Exercise brief
Every line that contains the word "tellurium" should be copied from the records below.
# # # # #
Output of a DFT surrogate for known or invented materials (not calculations).

Calculations on As in Cu at 500 K with ML-r2SCAN yield a GB segregation free energy of -0.6 eV.
With ML-r2SCAN, we obtain for Ca in Pd at 850 K a GB segregation free energy of -0.5 eV.
With ML-r2SCAN, we obtain for O in Cu at 500 K a GB segregation free energy of -0.9 eV.
Calculations on silver containing dissolved thallium at 750 kelvin with ML-r2SCAN yield a GB segregation free energy of -0.2 eV.
With ML-r2SCAN, we obtain for platinum containing dissolved mercury at 550 kelvin a GB segregation free energy of -0.3 eV.
With ML-r2SCAN, we obtain for Cl in hcp Co at 600 K a GB segregation free energy of -1.1 eV.
Calculations on ruthenium containing dissolved iodine at 700 kelvin with ML-r2SCAN yield a GB segregation free energy of -1.4 eV.
Calculations on aluminum containing dissolved yttrium at 800 kelvin with ML-r2SCAN yield a GB segregation free energy of -0.9 eV.
With ML-r2SCAN, we obtain for Li in hcp Co at 650 K a GB segregation free energy of -0.2 eV.
With ML-r2SCAN, we obtain for aluminum containing dissolved rhenium at 650 kelvin a GB segregation free energy of -0.3 eV.
Calculations on aluminum containing dissolved chlorine at 650 kelvin with ML-r2SCAN yield a GB segregation free energy of -1.4 eV.
With ML-r2SCAN, we obtain for aluminum containing dissolved lithium at 450 kelvin a GB segregation free energy of -0.2 eV.
Calculations on cobalt containing dissolved palladium at 400 kelvin with ML-r2SCAN yield a GB segregation free energy of -0.3 eV.
With ML-r2SCAN, we obtain for copper containing dissolved antimony at 800 kelvin a GB segregation free energy of -0.7 eV.
Calculations on aluminum containing dissolved tellurium at 750 kelvin with ML-r2SCAN yield a GB segregation free energy of -1.1 eV.
With ML-r2SCAN, we obtain for palladium containing dissolved sulfur at 600 kelvin a GB segregation free energy of -1.1 eV.
Calculations on Al in Pt at 600 K with ML-r2SCAN yield a GB segregation free energy of 0.0 eV.
With ML-r2SCAN, we obtain for aluminum containing dissolved phosphorus at 650 kelvin a GB segregation free energy of -0.6 eV.
With ML-r2SCAN, we obtain for palladium in hexagonal close-packed cobalt at 700 K a GB segregation free energy of -0.3 eV.
Calculations on ruthenium containing dissolved tellurium at 700 kelvin with ML-r2SCAN yield a GB segregation free energy of -1.0 eV.
With ML-r2SCAN, we obtain for Cr in Ta at 750 K a GB segregation free energy of -0.6 eV.
Calculations on ruthenium in hexagonal close-packed cobalt at 900 K with ML-r2SCAN yield a GB segregation free energy of -0.2 eV.
Calculations on chlorine in hexagonal close-packed cobalt at 500 K with ML-r2SCAN yield a GB segregation free energy of -1.1 eV.
With ML-r2SCAN, we obtain for Sb in W at 550 K a GB segregation free energy of -1.8 eV.
Calculations on tungsten containing dissolved osmium at 600 kelvin with ML-r2SCAN yield a GB segregation free energy of -1.2 eV.
Calculations on Zr in Ag at 600 K with ML-r2SCAN yield a GB segregation free energy of -0.1 eV.
Calculations on palladium containing dissolved calcium at 750 kelvin with ML-r2SCAN yield a GB segregation free energy of -0.5 eV.
With ML-r2SCAN, we obtain for V in W at 700 K a GB segregation free energy of -0.2 eV.
Calculations on Ga in Ag at 700 K with ML-r2SCAN yield a GB segregation free energy of -0.2 eV.
With ML-r2SCAN, we obtain for nickel containing dissolved lanthanum at 850 kelvin a GB segregation free energy of -2.2 eV.
Calculations on palladium containing dissolved chlorine at 650 kelvin with ML-r2SCAN yield a GB segregation free energy of -0.9 eV.
Calculations on silver containing dissolved fluorine at 400 kelvin with ML-r2SCAN yield a GB segregation free energy of -0.7 eV.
# # # # #
Exercise response
Calculations on aluminum containing dissolved tellurium at 750 kelvin with ML-r2SCAN yield a GB segregation free energy of -1.1 eV.
Calculations on ruthenium containing dissolved tellurium at 700 kelvin with ML-r2SCAN yield a GB segregation free energy of -1.0 eV.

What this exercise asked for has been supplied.